• **Activity**
In your reply, reproduce the lines from the first one below to the line containing "When the gas-phase ligand exchange BCl3", inclusive, exactly as they stand.

Data to examine: Begin

Crystal  Symmetry  Theory  Calculated lowest direct band-gap energy E_dir [eV]
orthorhombic ZrCdO₃  #62  hybrid DFT (HSE06)  4.110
Calculated properties

When the formation of Mo(HCOO)(OH)Br2 from MoO2Br2 and HCHO via gas-phase addition is calculated with ωB97M-V//ωB97X-D3(BJ) (remark: not checked against measurements), the H(TS) − ΣH(isolated starting reactants) at 298 K for step 2 of 2 on the singlet path is 207.4 kJ mol⁻¹.

We ran ωB97M-V//ωB97X-D3(BJ) on the gas-phase ligand exchange Ru(C2H5)Cp(CO)2 + AlH3 → RuH(C2H5)(CO)2 + AlH2Cp (remark: not checked against measurements) and found that its H(TS) − ΣH(isolated starting reactants) at 298 K for step 1 of 2 on the singlet path is 45.9 kJ mol⁻¹.

When the gas-phase ligand exchange BCl3 + Al(N(CH3)2)3 → BCl2N(CH3)2 + Al(N(CH3)2)2Cl is calculated with ωB97M-V//ωB97X-D3(BJ) (remark: not checked against measurements), the H(TS) − ΣH(isolated starting reactants) at 298 K for step 2 of 2 on the singlet path is -176.6 kJ mol⁻¹.

We ran PBE0-D3(BJ)//ωB97X-D3(BJ) on the gas-phase oxidative addition of SiH2Cl2 to Rh(acac) to give Rh(SiH2Cl)(acac)Cl (acac: acetylacetonate) (remark: the same calculation in ωB97M-V missed its lab check on activation energies; a ground state's spin is unsure) and found that its H(TS) − ΣH(isolated starting reactants) at 298 K for step 2 of 2 on the singlet path is -153.3 kJ mol⁻¹.

When the gas-phase protolysis Si(CH3)3(N(CH3)2) + HI → SiI(CH3)3 + HN(CH3)2 is calculated with ωB97M-V//ωB97X-D3(BJ) (remark: this method missed its lab check on activation energies), the H(TS) − ΣH(isolated starting reactants) at 298 K for step 2 of 2 on the singlet path is 10.3 kJ mol⁻¹.

We ran PBE0-D3(BJ)//ωB97X-D3(BJ) on the bimolecular gas-phase exchange TiI4 + Al(C2H5)3 → Ti(C2H5)I3 + Al(C2H5)2I (remark: not checked against measurements) and found that its H(TS) − ΣH(isolated starting reactants) at 298 K for step 2 of 2 on the singlet path is -13.0 kJ mol⁻¹.

When the gas-phase ligand exchange Mo(CH2CHCH2)Cp(CO)2 + AlCl3 → MoCpCl(CO)2 + Al(CH2CHCH2)Cl2 is calculated with PW6B95-D3(BJ)//ωB97X-D3(BJ) (remark: not checked against measurements), the H(TS) − ΣH(isolated starting reactants) at 298 K for step 1 of 2 on the singlet path is 25.3 kJ mol⁻¹.

We ran ωB97M-V//ωB97X-D3(BJ) on the gas-phase ligand exchange Ni(CH2CHCH2)Cp + AlH3 → NiHCp + AlH2(CH2CHCH2) (remark: not checked against measurements; part of the path wasn't followed, so the barrier may be higher) and found that its H(TS) − H(separated reactants) at 298 K for triplet step 1 of 2 is -53.8 kJ mol⁻¹.

When the gas-phase ligand exchange TiI4 + Al(CH3)3 → Ti(CH3)I3 + Al(CH3)2I is calculated with ωB97M-V//ωB97X-D3(BJ) (remark: not checked against measurements; one step's saddle wasn't found in DFT), the H(TS) − ΣH(isolated starting reactants) at 298 K for step 1 of 2 on the singlet path is -1.5 kJ mol⁻¹.

We ran r2SCAN-D4//ωB97X-D3(BJ) on the bimolecular gas-phase exchange WF6 + BH3 → WHF5 + BH2F (remark: not checked against measurements) and found that its H(TS) − ΣH(isolated starting reactants) at 298 K for step 1 of 2 on the singlet path is 22.3 kJ mol⁻¹.

When the gas-phase reaction SiCl(CH3)3 + Si(NH2)4 → Si(CH3)3(NH2) + SiCl(NH2)3 (second reactant: a molecular model of an amino group; surface modeled: silicon nitride) is calculated with PW6B95-D3(BJ)//ωB97X-D3(BJ) (remark: not checked against measurements), the H(TS) − ΣH(isolated starting reactants) at 298 K for step 1 of 2 on the singlet path is 70.9 kJ mol⁻¹.

When the gas-phase silylation Pt(MeCp)(CH3)3 + SiH2Cl2 → Pt(SiHCl2)(MeCp)(CH3)2 + CH4 is calculated with PW6B95-D3(BJ)//ωB97X-D3(BJ) (remark: not checked against measurements; DFT didn't confirm the whole path; part of the path wasn't followed, so the barrier may be higher), the H(TS) − ΣH(isolated starting reactants) at 298 K for step 2 of 2 on the singlet path is 105.4 kJ mol⁻¹.

We ran PBE0-D3(BJ)//ωB97X-D3(BJ) on the gas-phase reaction TaBr5 + N2H4 → Ta(NH2NH)Br4 + HBr (remark: the same calculation in ωB97M-V missed its lab check on activation energies) and found that its H(TS) − ΣH(isolated starting reactants) at 298 K for step 1 of 2 on the singlet path is -34.0 kJ mol⁻¹.

When the bimolecular gas-phase exchange MoF6 + AlH(CH3)2 → MoHF5 + Al(CH3)2F is calculated with CCSD(T)//ωB97X-D3(BJ) (remark: not checked against measurements; its basis overbinds saddles with such heavy atoms, so the barrier is probably too low), the H(TS) − ΣH(isolated starting reactants) at 298 K for step 2 of 2 on the singlet path is -122.1 kJ mol⁻¹.

When the formation of W(NH2O)(OH)Cl2 from WO2Cl2 and NH3 via gas-phase addition is calculated with CCSD(T)//ωB97X-D3(BJ) (remark: not checked against measurements; DFT didn't confirm the whole path; part of the path wasn't followed, so the barrier may be higher; strong spin-orbit coupling is left out; its basis overbinds saddles with such heavy atoms, so the barrier is probably too low), the H(TS) − ΣH(isolated starting reactants) at 298 K for step 2 of 2 on the singlet path is 403.9 kJ mol⁻¹.

When the gas-phase oxidative addition Ir(acac)(CO) + CH4 → IrH(acac)(CH3)(CO) (acac: acetylacetonate) is calculated with ωB97M-V//ωB97X-D3(BJ) (remark: this method missed its lab check on activation energies), the H(TS) − ΣH(isolated starting reactants) at 298 K for step 2 of 2 on the singlet path is -83.6 kJ mol⁻¹.

We ran PW6B95-D3(BJ)//ωB97X-D3(BJ) on the insertion channel of the gas-phase SiH2 + RhCl3 reaction leading to Rh(SiH2Cl)Cl2 (remark: the same calculation in ωB97M-V missed its lab check on activation energies; a ground state's spin is unsure) and found that its H(TS) − ΣH(isolated starting reactants) at 298 K for step 2 of 2 on the singlet path is -407.2 kJ mol⁻¹.

We ran ωB97M-V//ωB97X-D3(BJ) on the gas-phase exchange reaction of nickel acetylacetonate, Ni(acac)2, with AlH3 yielding NiH(acac) and AlH2(acac) (acac: acetylacetonate) (remark: not checked against measurements; a ground state's spin is unsure) and found that its H(TS) − H(separated reactants) at 298 K for triplet step 2 of 2 is -146.9 kJ mol⁻¹.

We ran r2SCAN-D4//ωB97X-D3(BJ) on the gas-phase reaction Hf(CH3O)(MeCp)2(CH3) + Si(NH2)4 → Hf(MeCp)2(CH3)(NH2) + Si(NH2)3(OCH3) (second reactant: a molecular model of an amino group; surface modeled: silicon nitride) (remark: not checked against measurements) and found that its H(TS) − ΣH(isolated starting reactants) at 298 K for step 1 of 2 on the singlet path is 7.2 kJ mol⁻¹.

We ran r2SCAN-D4//ωB97X-D3(BJ) on the gas-phase ligand exchange Ru(MeCp)2 + AlH3 → RuH(MeCp) + AlH2(MeCp) (remark: not checked against measurements) and found that its H(TS) − ΣH(isolated starting reactants) at 298 K for step 1 of 2 on the singlet path is 54.0 kJ mol⁻¹.

When the gas-phase ligand exchange Rh(CH2CHCHCH2)Cp + AlCl3 → Rh(CH2CHCHCH2)Cl + AlCpCl2 is calculated with r2SCAN-D4//ωB97X-D3(BJ) (remark: not checked against measurements), the H(TS) − ΣH(isolated starting reactants) at 298 K for step 1 of 2 on the singlet path is -14.6 kJ mol⁻¹.

When the formation of Mo(BCl2O)ClF4 from MoOF4 and BCl3 via gas-phase addition is calculated with ωB97M-V//ωB97X-D3(BJ) (remark: not checked against measurements), the H(TS) − ΣH(isolated starting reactants) at 298 K for step 1 of 2 on the singlet path is 65.3 kJ mol⁻¹.

When the gas-phase oxidative addition RhCl(CO) + SiH2Cl2 → Rh(SiH2Cl)Cl2(CO) is calculated with ωB97M-V//ωB97X-D3(BJ) (remark: this method missed its lab check on activation energies; a lower saddle may exist), the H(TS) − ΣH(isolated starting reactants) at 298 K for step 1 of 2 on the singlet path is -25.7 kJ mol⁻¹.

When the bimolecular gas-phase exchange MoF5 + BH3 → MoHF4 + BH2F is calculated with ωB97M-V//ωB97X-D3(BJ) (remark: not checked against measurements), the transition-state enthalpy at 298 K (relative to the separated reactants, doublet path, step 2 of 2) is -59.3 kJ/mol.

When the bimolecular gas-phase exchange AlF3 + Zn(C2H5)2 → Al(C2H5)F2 + Zn(C2H5)F is calculated with ωB97M-V//ωB97X-D3(BJ) (remark: not checked against measurements; the saddle lies below the separated products; part of the path wasn't followed, so the barrier may be higher), the H(TS) − ΣH(isolated reactants) at 298 K for the singlet path is -92.8 kJ mol⁻¹.

When the gas-phase ligand exchange Rh(CH2CHCHCH2)Cp + AlH3 → RhH(CH2CHCHCH2) + AlH2Cp is calculated with PBE0-D3(BJ)//ωB97X-D3(BJ) (remark: not checked against measurements; one step's saddle wasn't found in DFT), the H(TS) − ΣH(isolated starting reactants) at 298 K for step 1 of 2 on the singlet path is 8.1 kJ mol⁻¹.

We ran PW6B95-D3(BJ)//ωB97X-D3(BJ) on the gas-phase ligand exchange Ir(acac)(CO)2 + SiH3N(CH3)2 → Ir(N(CH3)2)(CO)2 + SiH3OC(CH3)(CHC(CH3)(O)) (acac: acetylacetonate) (remark: not checked against measurements; a far lower saddle may exist) and found that its H(TS) − ΣH(isolated starting reactants) at 298 K for step 2 of 2 on the singlet path is 74.4 kJ mol⁻¹.

We ran PW6B95-D3(BJ)//ωB97X-D3(BJ) on the gas-phase reaction WCl5 + N2H4 → W(NH2NH)Cl4 + HCl (remark: the same calculation in ωB97M-V missed its lab check on activation energies; a lower saddle may exist; a far lower saddle may exist; strong spin-orbit coupling is left out) and found that its transition-state enthalpy at 298 K (relative to the separated reactants, doublet path, step 1 of 2) is -37.6 kJ/mol.

When the gas-phase reaction HfCpCl3 + HOSiH2OSiH2OH → Hf(OSiH2OSiH2OH)Cl3 + CpH (path: direct proton transfer from the second OH; second reactant: a molecular model of a pair of neighbouring silanols; surface modeled: silica) is calculated with PW6B95-D3(BJ)//ωB97X-D3(BJ) (remark: not checked against measurements), the H(TS) − ΣH(isolated starting reactants) at 298 K for step 1 of 2 on the singlet path is 25.8 kJ mol⁻¹.

We ran ωB97M-V//ωB97X-D3(BJ) on the bimolecular gas-phase exchange Rh(CH2CHCH2)(CO)2 + AlH3 → RhH(CO)2 + AlH2(CH2CHCH2) (remark: not checked against measurements) and found that its H(TS) − ΣH(isolated starting reactants) at 298 K for step 1 of 2 on the singlet path is -68.2 kJ mol⁻¹.

We ran r2SCAN-D4//ωB97X-D3(BJ) on the bimolecular gas-phase exchange TaCl5 + Al(C2H5)3 → Ta(C2H5)Cl4 + Al(C2H5)2Cl (remark: not checked against measurements) and found that its H(TS) − ΣH(isolated starting reactants) at 298 K for step 2 of 2 on the singlet path is -59.4 kJ mol⁻¹.

We ran ωB97M-V//ωB97X-D3(BJ) on the formation of Mo(NH2O)(OH)Cl2 from MoO2Cl2 and NH3 via gas-phase addition (remark: not checked against measurements; spin-contaminated; part of the path wasn't followed, so the barrier may be higher) and found that its H(TS) − ΣH(isolated starting reactants) at 298 K for step 2 of 2 on the singlet path is 295.1 kJ mol⁻¹.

Task: estimate the vdW-DF3-opt1 result for Hf$_{3}$In$_{4}$ in P4/mbm.
Answer: N(E) within ~0.4 eV of E$_{F}$ 0.687 states/eV per atom

Q: What does r2SCAN-L give for Nb$_{5}$B$_{2}$P in Fmmm?
A: The N(E) within ~0.4 eV of E$_{F}$ is 0.287 states/eV per atom.

Task: estimate the r2SCAN result for Cu5NiSe8 in F-43m.
Answer: N(E) within ~0.4 eV of E$_{F}$ 0.774 states/eV per atom

Task: estimate the r2SCAN+D3(BJ) result for BaMgAgGa in R3m.
Answer: N(E) within ~0.4 eV of E$_{F}$ 0.584 states/eV per atom

Q: What does mBEEF give for Ba on the La site (Ba$_{\mathrm{La}}$) in La$_{3}$Pd$_{4}$ in R-3 (1 in every 12 substituted)?
A: The N(E) within ~0.4 eV of E$_{F}$ is 0.541 states/eV per atom.

Task: estimate the PBEsol result for WMo$_{2}$Al in Fm-3m.
Answer: N(E) within ~0.4 eV of E$_{F}$ 0.844 states/eV per atom

Q: What does r2SCAN give for a neutral Sr vacancy (V$_{\mathrm{Sr}}$) in Sr$_{2}$Ga$_{3}$Al in P-6m2 (supercell of 24 atoms)?
A: The N(E) within ~0.4 eV of E$_{F}$ is 0.490 states/eV per atom.

Task: estimate the r2SCAN result for a neutral F vacancy (V$_{\mathrm{F}}$) (6-fold site) in Cs$_{2}$ZnF$_{5}$ in P4/mmm (supercell of 32 atoms).
Answer: N(E) within ~0.4 eV of E$_{F}$ 0.464 states/eV per atom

Data to examine: End

• **Task response**
Crystal  Symmetry  Theory  Calculated lowest direct band-gap energy E_dir [eV]
orthorhombic ZrCdO₃  #62  hybrid DFT (HSE06)  4.110
Calculated properties

When the formation of Mo(HCOO)(OH)Br2 from MoO2Br2 and HCHO via gas-phase addition is calculated with ωB97M-V//ωB97X-D3(BJ) (remark: not checked against measurements), the H(TS) − ΣH(isolated starting reactants) at 298 K for step 2 of 2 on the singlet path is 207.4 kJ mol⁻¹.

We ran ωB97M-V//ωB97X-D3(BJ) on the gas-phase ligand exchange Ru(C2H5)Cp(CO)2 + AlH3 → RuH(C2H5)(CO)2 + AlH2Cp (remark: not checked against measurements) and found that its H(TS) − ΣH(isolated starting reactants) at 298 K for step 1 of 2 on the singlet path is 45.9 kJ mol⁻¹.

When the gas-phase ligand exchange BCl3 + Al(N(CH3)2)3 → BCl2N(CH3)2 + Al(N(CH3)2)2Cl is calculated with ωB97M-V//ωB97X-D3(BJ) (remark: not checked against measurements), the H(TS) − ΣH(isolated starting reactants) at 298 K for step 2 of 2 on the singlet path is -176.6 kJ mol⁻¹.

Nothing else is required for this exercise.